§ **What is being asked**
Below are some records; output all of them exactly.

§ **Data shown**
O 0.941 9.361 21.496
O 6.53 9.397 21.554
O 2.211 0.658 23.155
O 7.463 0.665 23.162
O 2.213 4.162 23.156
O 7.463 4.156 23.161
O 2.212 7.66 23.16
O 7.462 7.66 23.16
O 4.935 0.661 23.351
O 10.184 0.659 23.35
O 4.935 4.159 23.354
O 10.185 4.161 23.352
O 4.936 7.659 23.355
O 10.184 7.66 23.354
Hf 0.799 2.41 23.637
Hf 6.052 2.41 23.647
Hf 0.8 5.911 23.642
Hf 6.049 5.909 23.644
Hf 0.8 9.41 23.64
Hf 6.05 9.411 23.642
Hf 3.463 0.658 24.74
Hf 8.715 0.659 24.745
Hf 3.463 4.158 24.743
Hf 8.715 4.159 24.745
Hf 3.464 7.658 24.744
Hf 8.714 7.659 24.744
O 2.169 2.411 25.11
O 7.42 2.413 25.124
O 2.169 5.91 25.117
O 7.42 5.911 25.117
O 2.169 9.414 25.115
O 7.42 9.413 25.115
O 4.61 2.407 25.169
O 9.863 2.409 25.166
O 4.611 5.908 25.169
O 9.861 5.91 25.168
O 4.61 9.409 25.166
O 9.861 9.41 25.168

A slab (Cs6Hf24O104P2Si24), relaxed in r2SCAN:
160
Lattice="10.5 0 0 0 10.5 0 0 0 31" pbc="T T F"
O 8.393 4.509 5.388
O 8.244 7.063 5.377
O 7.973 9.884 5.462
O 0.347 5.81 5.599
O 7.394 2.097 5.73
O 5.726 4.216 5.862
O 3.001 4.612 5.891
Si 9.213 5.822 5.914
O 9.852 1.128 6.066
Si 8.248 0.815 6.238
Si 7.237 3.66 6.166
Si 8.273 8.459 6.219
O 0.649 3.451 6.309
Si 1.443 4.853 6.402
O 4.195 2.248 6.499
Si 4.308 3.884 6.586
O 9.821 8.393 6.655
Si 0.405 1.994 6.946
O 1.873 1.411 7.197
O 9.158 5.789 7.541
O 1.326 9.439 7.466
Si 3.43 1.327 7.586
O 7.431 8.527 7.634
O 3.8 10.243 7.691
O 7.784 0.582 7.792
O 7.485 3.846 7.779
O 1.698 5.361 7.932
Si 0.031 8.687 8.058
O 4.382 4.26 8.19
O 10.147 2.132 8.341
O 3.086 7.684 8.253
Si 2.68 9.255 8.313
Si 8.338 4.94 8.637
Si 7.905 9.722 8.673
Si 1.965 6.646 8.872
O 0.535 7.417 8.929
O 9.495 9.501 9.002
O 3.798 1.893 9.058
Si 4.424 3.308 9.524
O 7.434 5.883 9.622
O 9.356 4.173 9.681
Si 9.941 2.658 9.807
O 2.278 9.684 9.837
O 6.839 9.767 9.901
O 5.883 3.106 10.256
O 2.595 6.408 10.327
O 4.708 8.137 10.326
O 8.922 1.595 10.469
O 3.438 3.907 10.63
O 0.822 2.623 10.655
Si 5.572 9.383 10.873
O 4.422 0.015 11.171
Si 6.954 6.085 11.187
Si 3.821 6.977 11.332
Si 2.917 9.873 11.316
O 5.359 6.202 11.442
Si 6.356 3.283 11.821
O 7.868 7.322 11.822
O 7.296 4.641 11.935
Si 8.73 1.206 12.027
O 1.964 0.507 12.053
Si 1.209 1.966 12.104
O 3.011 8.375 12.083
Si 3.486 4.087 12.24
O 8.582 10.104 12.236
O 7.343 2.065 12.373
Cs 0.201 6.048 12.389
O 6.18 9.13 12.375
O 3.277 5.685 12.56
O 4.971 3.485 12.688
Si 7.726 8.753 12.734
O 10.164 1.728 12.754
O 2.205 3.117 12.771
O 8.102 8.472 14.243
Cs 4.371 8.894 14.939
Cs 7.964 3.374 15.017
O 4.681 1.392 15.404
O 6.96 0.337 15.563
Hf 8.126 9.24 16.245
P 5.736 0.953 16.38
O 0.339 3.914 16.83
Cs 1.255 6.879 16.778
O 8.952 5.545 16.941
O 6.834 8.178 17.131
O 9.846 8.854 17.078
O 6.284 2.093 17.258
O 5.195 10.325 17.3
Cs 2.565 2.202 17.465
Cs 5.903 5.478 17.452
P 9.612 4.355 17.613
O 8.557 3.196 17.697
O 8.094 10.445 18.026
Hf 7.669 1.81 18.947
Hf 6.283 9.235 18.858
O 0.952 10.453 18.861
O 9.983 4.639 19.113
Hf 9.729 9.454 19.061
O 2.578 6.964 19.514
O 10.093 7.508 19.64
O 4.933 8.118 19.568
O 4.798 4.138 19.727
O 6.053 0.59 19.782
O 9.46 1.576 19.761
O 7.275 5.867 19.963
O 7.897 8.786 20.05
Hf 0.995 6.081 20.229
O 7.637 3.207 20.433
O 1.645 4.178 20.375
O 3.008 1.78 20.481
Hf 1.33 0.557 20.665
Hf 9.657 3.405 20.919
Hf 6.253 4.595 21.021
Hf 8.451 7.058 20.981
O 2.853 9.736 21.009
Hf 3.41 3.718 21.088
Hf 3.646 7.732 21.119
Hf 4.587 0.515 21.203
O 10.399 9.758 21.268
O 9.84 5.515 21.542
O 5.128 2.484 21.647
O 4.704 5.861 21.622
O 0.487 2.152 21.768
O 5.182 9.254 21.947
O 1.731 6.655 21.956
O 7.147 6.545 22.59
O 9.33 7.736 22.819
O 8.881 3.532 22.922
O 3.725 4.085 23.176
O 3.743 0.705 23.336
O 6.356 0.703 23.285
O 9.063 0.807 23.314
O 6.253 4.15 23.295
O 3.793 7.554 23.3
Hf 10.15 9.615 23.25
O 0.971 4.177 23.519
Hf 0.301 6.174 23.502
Hf 5.233 2.431 23.672
Hf 5.339 5.965 23.702
O 1.043 0.518 23.843
Hf 10.401 2.376 23.779
O 1.065 8.122 24.049
Hf 5.14 9.644 24.015
Hf 7.914 7.386 24.373
O 5.938 7.913 24.504
Hf 7.825 4.078 24.697
O 9.218 5.811 24.709
Hf 2.519 4.18 24.821
O 8.653 9.286 24.812
Hf 7.693 0.765 24.85
Hf 2.618 0.901 24.983
Hf 2.759 7.527 24.959
O 3.866 2.501 25.212
O 6.587 2.517 25.18
O 3.944 5.793 25.221
O 6.788 5.752 25.199
O 9.062 2.434 25.331
O 1.489 5.936 25.263
O 1.388 2.51 25.384
O 3.32 9.482 25.407
O 6.077 10.322 25.59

§ **Response to this exercise**
O 0.941 9.361 21.496
O 6.53 9.397 21.554
O 2.211 0.658 23.155
O 7.463 0.665 23.162
O 2.213 4.162 23.156
O 7.463 4.156 23.161
O 2.212 7.66 23.16
O 7.462 7.66 23.16
O 4.935 0.661 23.351
O 10.184 0.659 23.35
O 4.935 4.159 23.354
O 10.185 4.161 23.352
O 4.936 7.659 23.355
O 10.184 7.66 23.354
Hf 0.799 2.41 23.637
Hf 6.052 2.41 23.647
Hf 0.8 5.911 23.642
Hf 6.049 5.909 23.644
Hf 0.8 9.41 23.64
Hf 6.05 9.411 23.642
Hf 3.463 0.658 24.74
Hf 8.715 0.659 24.745
Hf 3.463 4.158 24.743
Hf 8.715 4.159 24.745
Hf 3.464 7.658 24.744
Hf 8.714 7.659 24.744
O 2.169 2.411 25.11
O 7.42 2.413 25.124
O 2.169 5.91 25.117
O 7.42 5.911 25.117
O 2.169 9.414 25.115
O 7.42 9.413 25.115
O 4.61 2.407 25.169
O 9.863 2.409 25.166
O 4.611 5.908 25.169
O 9.861 5.91 25.168
O 4.61 9.409 25.166
O 9.861 9.41 25.168

A slab (Cs6Hf24O104P2Si24), relaxed in r2SCAN:
160
Lattice="10.5 0 0 0 10.5 0 0 0 31" pbc="T T F"
O 8.393 4.509 5.388
O 8.244 7.063 5.377
O 7.973 9.884 5.462
O 0.347 5.81 5.599
O 7.394 2.097 5.73
O 5.726 4.216 5.862
O 3.001 4.612 5.891
Si 9.213 5.822 5.914
O 9.852 1.128 6.066
Si 8.248 0.815 6.238
Si 7.237 3.66 6.166
Si 8.273 8.459 6.219
O 0.649 3.451 6.309
Si 1.443 4.853 6.402
O 4.195 2.248 6.499
Si 4.308 3.884 6.586
O 9.821 8.393 6.655
Si 0.405 1.994 6.946
O 1.873 1.411 7.197
O 9.158 5.789 7.541
O 1.326 9.439 7.466
Si 3.43 1.327 7.586
O 7.431 8.527 7.634
O 3.8 10.243 7.691
O 7.784 0.582 7.792
O 7.485 3.846 7.779
O 1.698 5.361 7.932
Si 0.031 8.687 8.058
O 4.382 4.26 8.19
O 10.147 2.132 8.341
O 3.086 7.684 8.253
Si 2.68 9.255 8.313
Si 8.338 4.94 8.637
Si 7.905 9.722 8.673
Si 1.965 6.646 8.872
O 0.535 7.417 8.929
O 9.495 9.501 9.002
O 3.798 1.893 9.058
Si 4.424 3.308 9.524
O 7.434 5.883 9.622
O 9.356 4.173 9.681
Si 9.941 2.658 9.807
O 2.278 9.684 9.837
O 6.839 9.767 9.901
O 5.883 3.106 10.256
O 2.595 6.408 10.327
O 4.708 8.137 10.326
O 8.922 1.595 10.469
O 3.438 3.907 10.63
O 0.822 2.623 10.655
Si 5.572 9.383 10.873
O 4.422 0.015 11.171
Si 6.954 6.085 11.187
Si 3.821 6.977 11.332
Si 2.917 9.873 11.316
O 5.359 6.202 11.442
Si 6.356 3.283 11.821
O 7.868 7.322 11.822
O 7.296 4.641 11.935
Si 8.73 1.206 12.027
O 1.964 0.507 12.053
Si 1.209 1.966 12.104
O 3.011 8.375 12.083
Si 3.486 4.087 12.24
O 8.582 10.104 12.236
O 7.343 2.065 12.373
Cs 0.201 6.048 12.389
O 6.18 9.13 12.375
O 3.277 5.685 12.56
O 4.971 3.485 12.688
Si 7.726 8.753 12.734
O 10.164 1.728 12.754
O 2.205 3.117 12.771
O 8.102 8.472 14.243
Cs 4.371 8.894 14.939
Cs 7.964 3.374 15.017
O 4.681 1.392 15.404
O 6.96 0.337 15.563
Hf 8.126 9.24 16.245
P 5.736 0.953 16.38
O 0.339 3.914 16.83
Cs 1.255 6.879 16.778
O 8.952 5.545 16.941
O 6.834 8.178 17.131
O 9.846 8.854 17.078
O 6.284 2.093 17.258
O 5.195 10.325 17.3
Cs 2.565 2.202 17.465
Cs 5.903 5.478 17.452
P 9.612 4.355 17.613
O 8.557 3.196 17.697
O 8.094 10.445 18.026
Hf 7.669 1.81 18.947
Hf 6.283 9.235 18.858
O 0.952 10.453 18.861
O 9.983 4.639 19.113
Hf 9.729 9.454 19.061
O 2.578 6.964 19.514
O 10.093 7.508 19.64
O 4.933 8.118 19.568
O 4.798 4.138 19.727
O 6.053 0.59 19.782
O 9.46 1.576 19.761
O 7.275 5.867 19.963
O 7.897 8.786 20.05
Hf 0.995 6.081 20.229
O 7.637 3.207 20.433
O 1.645 4.178 20.375
O 3.008 1.78 20.481
Hf 1.33 0.557 20.665
Hf 9.657 3.405 20.919
Hf 6.253 4.595 21.021
Hf 8.451 7.058 20.981
O 2.853 9.736 21.009
Hf 3.41 3.718 21.088
Hf 3.646 7.732 21.119
Hf 4.587 0.515 21.203
O 10.399 9.758 21.268
O 9.84 5.515 21.542
O 5.128 2.484 21.647
O 4.704 5.861 21.622
O 0.487 2.152 21.768
O 5.182 9.254 21.947
O 1.731 6.655 21.956
O 7.147 6.545 22.59
O 9.33 7.736 22.819
O 8.881 3.532 22.922
O 3.725 4.085 23.176
O 3.743 0.705 23.336
O 6.356 0.703 23.285
O 9.063 0.807 23.314
O 6.253 4.15 23.295
O 3.793 7.554 23.3
Hf 10.15 9.615 23.25
O 0.971 4.177 23.519
Hf 0.301 6.174 23.502
Hf 5.233 2.431 23.672
Hf 5.339 5.965 23.702
O 1.043 0.518 23.843
Hf 10.401 2.376 23.779
O 1.065 8.122 24.049
Hf 5.14 9.644 24.015
Hf 7.914 7.386 24.373
O 5.938 7.913 24.504
Hf 7.825 4.078 24.697
O 9.218 5.811 24.709
Hf 2.519 4.18 24.821
O 8.653 9.286 24.812
Hf 7.693 0.765 24.85
Hf 2.618 0.901 24.983
Hf 2.759 7.527 24.959
O 3.866 2.501 25.212
O 6.587 2.517 25.18
O 3.944 5.793 25.221
O 6.788 5.752 25.199
O 9.062 2.434 25.331
O 1.489 5.936 25.263
O 1.388 2.51 25.384
O 3.32 9.482 25.407
O 6.077 10.322 25.59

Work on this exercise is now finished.